**DIRECTIONS FOR THIS TASK:** Look below for lines that hold the string "symmetric" and copy each one.
-------- RECORDS SUPPLIED
[r²SCAN + Landauer transport] Ta solute at a symmetric Σ11 (113)/[11̄0] tilt boundary in BCC Mo, substituting for Mo, 1.01 solute atoms per nm² (remark: this method missed its lab check on pure metals' clean boundaries; may not be converged): increase in resistance-area product over the clean boundary = -0.005 fΩ m², area-normalized resistance = 0.853 fΩ m², electron reflection coefficient R (mean) = 51.0 %, Landauer conductance per unit cross-sectional area = 0.5977 ×10¹⁵ S/m²
[r²SCAN + Landauer transport] H at the (11-22)[1-100] symmetric tilt grain boundary in hcp Ru, interstitial, 1.06 solute atoms per nm² (remark: this method missed its lab check on pure metals' clean boundaries; may not be converged): increase in resistance-area product over the clean boundary = 0.002 fΩ m², area-normalized resistance = 0.394 fΩ m², electron reflection coefficient R (mean) = 39.8 %, Landauer conductance per unit cross-sectional area = 1.012 ×10¹⁵ S/m²
[PBEsol + Landauer transport] S solute at the Rh Σ5(210)[001] STGB (fcc), interstitial, 3.1 solute atoms per nm² (remark: the same calculation in r2SCAN missed its lab check on pure metals' clean boundaries; the solute changed the boundary's structure; may not be converged): increase in resistance-area product over the clean boundary = 0.13 fΩ m², area-normalized resistance = 0.447 fΩ m², electron reflection coefficient R (mean) = 51.1 %, Landauer conductance per unit cross-sectional area = 1.144 ×10¹⁵ S/m²
[r²SCAN + Landauer transport] Mo solute at the Cu Σ5(310)[001] STGB (fcc), substituting for Cu, 2.47 solute atoms per nm² (remark: this method missed its lab check on pure metals' clean boundaries; what a magnetic solute adds depends strongly on the functional; the functionals differ on the solute's moment; may not be converged): increase in resistance-area product over the clean boundary = 0.454 fΩ m², area-normalized resistance = 0.606 fΩ m², electron reflection coefficient R (mean) = 41.0 %, Landauer conductance per unit cross-sectional area = 0.6758 ×10¹⁵ S/m²
[LAK + Landauer transport] S solute at the Ir Σ5(210)[001] STGB (fcc), substituting for Ir, 1.21 solute atoms per nm² (remark: the same calculation in r2SCAN missed its lab check on pure metals' clean boundaries; may not be converged): increase in resistance-area product over the clean boundary = 0.104 fΩ m², area-normalized resistance = 0.589 fΩ m², electron reflection coefficient R (mean) = 54.3 %, Landauer conductance per unit cross-sectional area = 0.9223 ×10¹⁵ S/m²
[PBEsol + Landauer transport] Cl-on-Ru substitutional defect at a CsCl-type RuAl Σ5 (210)[001] symmetric tilt CSL boundary, 0.84 solute atoms per nm² (remark: the same calculation in r2SCAN missed its lab check on pure metals' clean boundaries; may not be converged): increase in resistance-area product over the clean boundary = 0.23 fΩ m², area-normalized resistance = 1.93 fΩ m², electron reflection coefficient R (mean) = 72.0 %, Landauer conductance per unit cross-sectional area = 0.3739 ×10¹⁵ S/m²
----------------
**YOUR RESPONSE:**
[r²SCAN + Landauer transport] Ta solute at a symmetric Σ11 (113)/[11̄0] tilt boundary in BCC Mo, substituting for Mo, 1.01 solute atoms per nm² (remark: this method missed its lab check on pure metals' clean boundaries; may not be converged): increase in resistance-area product over the clean boundary = -0.005 fΩ m², area-normalized resistance = 0.853 fΩ m², electron reflection coefficient R (mean) = 51.0 %, Landauer conductance per unit cross-sectional area = 0.5977 ×10¹⁵ S/m²
[r²SCAN + Landauer transport] H at the (11-22)[1-100] symmetric tilt grain boundary in hcp Ru, interstitial, 1.06 solute atoms per nm² (remark: this method missed its lab check on pure metals' clean boundaries; may not be converged): increase in resistance-area product over the clean boundary = 0.002 fΩ m², area-normalized resistance = 0.394 fΩ m², electron reflection coefficient R (mean) = 39.8 %, Landauer conductance per unit cross-sectional area = 1.012 ×10¹⁵ S/m²
[PBEsol + Landauer transport] Cl-on-Ru substitutional defect at a CsCl-type RuAl Σ5 (210)[001] symmetric tilt CSL boundary, 0.84 solute atoms per nm² (remark: the same calculation in r2SCAN missed its lab check on pure metals' clean boundaries; may not be converged): increase in resistance-area product over the clean boundary = 0.23 fΩ m², area-normalized resistance = 1.93 fΩ m², electron reflection coefficient R (mean) = 72.0 %, Landauer conductance per unit cross-sectional area = 0.3739 ×10¹⁵ S/m²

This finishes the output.